* What you are asked to do
Go through the material line by line and copy each one with the word "CuZn".

* Record extracts
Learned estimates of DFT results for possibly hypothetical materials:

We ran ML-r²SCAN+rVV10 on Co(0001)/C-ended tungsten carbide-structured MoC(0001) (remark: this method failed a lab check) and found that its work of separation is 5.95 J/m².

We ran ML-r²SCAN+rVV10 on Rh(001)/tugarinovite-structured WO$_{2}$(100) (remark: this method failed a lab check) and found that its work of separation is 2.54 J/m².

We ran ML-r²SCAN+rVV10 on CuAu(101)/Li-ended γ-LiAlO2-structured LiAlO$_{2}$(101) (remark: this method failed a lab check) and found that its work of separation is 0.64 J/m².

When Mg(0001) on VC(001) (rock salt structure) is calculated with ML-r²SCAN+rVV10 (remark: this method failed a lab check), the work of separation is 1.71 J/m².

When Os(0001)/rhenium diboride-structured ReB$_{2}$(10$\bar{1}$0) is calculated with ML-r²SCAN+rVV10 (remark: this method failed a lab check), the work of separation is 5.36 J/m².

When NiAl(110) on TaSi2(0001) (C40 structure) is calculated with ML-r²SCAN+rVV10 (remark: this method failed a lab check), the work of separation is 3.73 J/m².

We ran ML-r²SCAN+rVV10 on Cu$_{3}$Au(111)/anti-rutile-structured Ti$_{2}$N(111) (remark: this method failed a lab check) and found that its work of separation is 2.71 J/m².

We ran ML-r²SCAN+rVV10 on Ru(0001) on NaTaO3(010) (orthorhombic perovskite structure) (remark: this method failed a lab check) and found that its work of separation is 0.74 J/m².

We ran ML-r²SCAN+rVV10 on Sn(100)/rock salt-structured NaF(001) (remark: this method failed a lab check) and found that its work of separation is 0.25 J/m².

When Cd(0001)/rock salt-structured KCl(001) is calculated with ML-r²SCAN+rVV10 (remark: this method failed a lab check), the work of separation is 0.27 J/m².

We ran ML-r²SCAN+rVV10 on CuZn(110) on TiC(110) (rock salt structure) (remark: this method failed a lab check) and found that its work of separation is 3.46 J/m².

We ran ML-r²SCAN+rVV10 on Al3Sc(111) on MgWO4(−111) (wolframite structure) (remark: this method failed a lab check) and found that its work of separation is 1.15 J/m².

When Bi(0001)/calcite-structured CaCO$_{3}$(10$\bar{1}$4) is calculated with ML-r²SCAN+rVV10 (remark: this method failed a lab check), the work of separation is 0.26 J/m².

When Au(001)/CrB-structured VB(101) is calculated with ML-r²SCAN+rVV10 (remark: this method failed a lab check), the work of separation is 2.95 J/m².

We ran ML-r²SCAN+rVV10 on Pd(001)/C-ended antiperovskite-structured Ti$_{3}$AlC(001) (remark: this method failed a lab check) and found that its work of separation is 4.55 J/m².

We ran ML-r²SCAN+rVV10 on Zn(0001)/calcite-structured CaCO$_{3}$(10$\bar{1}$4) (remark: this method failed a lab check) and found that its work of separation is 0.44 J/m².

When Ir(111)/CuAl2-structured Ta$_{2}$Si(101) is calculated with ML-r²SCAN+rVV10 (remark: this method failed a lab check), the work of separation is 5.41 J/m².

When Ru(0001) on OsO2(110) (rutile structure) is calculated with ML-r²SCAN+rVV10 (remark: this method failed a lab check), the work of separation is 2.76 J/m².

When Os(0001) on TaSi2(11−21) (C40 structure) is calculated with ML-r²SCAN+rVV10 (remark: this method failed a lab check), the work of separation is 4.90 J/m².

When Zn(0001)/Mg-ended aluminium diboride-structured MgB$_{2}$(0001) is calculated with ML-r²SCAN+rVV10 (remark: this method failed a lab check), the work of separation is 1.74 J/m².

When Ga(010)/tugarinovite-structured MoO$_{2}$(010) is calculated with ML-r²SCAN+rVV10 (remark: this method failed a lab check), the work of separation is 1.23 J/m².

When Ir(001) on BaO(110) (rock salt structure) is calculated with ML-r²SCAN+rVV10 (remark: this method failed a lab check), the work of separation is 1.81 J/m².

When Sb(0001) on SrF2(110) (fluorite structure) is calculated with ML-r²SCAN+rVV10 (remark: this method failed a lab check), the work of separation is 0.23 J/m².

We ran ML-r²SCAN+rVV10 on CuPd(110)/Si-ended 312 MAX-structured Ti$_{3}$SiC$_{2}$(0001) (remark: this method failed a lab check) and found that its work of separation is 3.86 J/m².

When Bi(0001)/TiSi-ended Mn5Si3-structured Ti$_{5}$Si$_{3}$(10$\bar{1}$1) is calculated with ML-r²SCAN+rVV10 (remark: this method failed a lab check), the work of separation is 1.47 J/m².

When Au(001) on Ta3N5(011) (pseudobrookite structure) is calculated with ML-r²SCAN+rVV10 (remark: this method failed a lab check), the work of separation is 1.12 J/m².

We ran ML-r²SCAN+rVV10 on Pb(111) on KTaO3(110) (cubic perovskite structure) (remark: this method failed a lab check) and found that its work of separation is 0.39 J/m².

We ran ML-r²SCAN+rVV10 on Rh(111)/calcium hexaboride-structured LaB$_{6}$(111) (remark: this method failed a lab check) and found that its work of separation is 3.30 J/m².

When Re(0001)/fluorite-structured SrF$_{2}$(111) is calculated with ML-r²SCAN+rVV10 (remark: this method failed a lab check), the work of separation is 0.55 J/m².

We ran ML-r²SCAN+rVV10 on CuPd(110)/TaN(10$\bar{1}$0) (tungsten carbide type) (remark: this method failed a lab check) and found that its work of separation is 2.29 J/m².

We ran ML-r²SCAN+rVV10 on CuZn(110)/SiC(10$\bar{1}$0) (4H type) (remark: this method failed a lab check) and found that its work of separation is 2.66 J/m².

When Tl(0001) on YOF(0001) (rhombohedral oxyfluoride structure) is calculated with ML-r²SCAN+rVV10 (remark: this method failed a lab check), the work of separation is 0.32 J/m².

* Finished task
We ran ML-r²SCAN+rVV10 on CuZn(110) on TiC(110) (rock salt structure) (remark: this method failed a lab check) and found that its work of separation is 3.46 J/m².
We ran ML-r²SCAN+rVV10 on CuZn(110)/SiC(10$\bar{1}$0) (4H type) (remark: this method failed a lab check) and found that its work of separation is 2.66 J/m².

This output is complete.